What this task involves – Every record below, from first to last: print it exactly as shown.
-------------------------
Calculated properties

InP(110) clean surface, reaction Ga(C2H5)3(g) → Ga(C2H5)2* + C2H5* (dissociative adsorption; Ga(C2H5)2 goes to the P atom and C2H5 to the In atom) at two top atoms that surface each other across a trough (bare In and bare P), 1.47 nm² slab cell
functional: r²SCAN+rVV10
R(Ga-P) in the transition-state geometry, new bond: 2.46 Å
R(C-In) in the transition-state geometry, new bond: 2.41 Å
TS bond length of the Ga–C bond that is cleaved: 2.21 Å
lower bound on the imaginary frequency of the transition state: 240 cm-1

Simulation summary

| Compound | Symmetry | System | Theory | Mean outward relaxation of the nearest neighbours around the defect [Å] | Maximum atomic displacement in the host lattice [Å] |
|---|---|---|---|---|---|
| Si6C5Ge | #8 | neutral silicon-on-carbon antisite defect (site 5 of 5), 24-atom cell | DFT (PBE) | 0.232 | 0.258 |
-------------------------
Result of the exercise –
Calculated properties

InP(110) clean surface, reaction Ga(C2H5)3(g) → Ga(C2H5)2* + C2H5* (dissociative adsorption; Ga(C2H5)2 goes to the P atom and C2H5 to the In atom) at two top atoms that surface each other across a trough (bare In and bare P), 1.47 nm² slab cell
functional: r²SCAN+rVV10
R(Ga-P) in the transition-state geometry, new bond: 2.46 Å
R(C-In) in the transition-state geometry, new bond: 2.41 Å
TS bond length of the Ga–C bond that is cleaved: 2.21 Å
lower bound on the imaginary frequency of the transition state: 240 cm-1

Simulation summary

| Compound | Symmetry | System | Theory | Mean outward relaxation of the nearest neighbours around the defect [Å] | Maximum atomic displacement in the host lattice [Å] |
|---|---|---|---|---|---|
| Si6C5Ge | #8 | neutral silicon-on-carbon antisite defect (site 5 of 5), 24-atom cell | DFT (PBE) | 0.232 | 0.258 |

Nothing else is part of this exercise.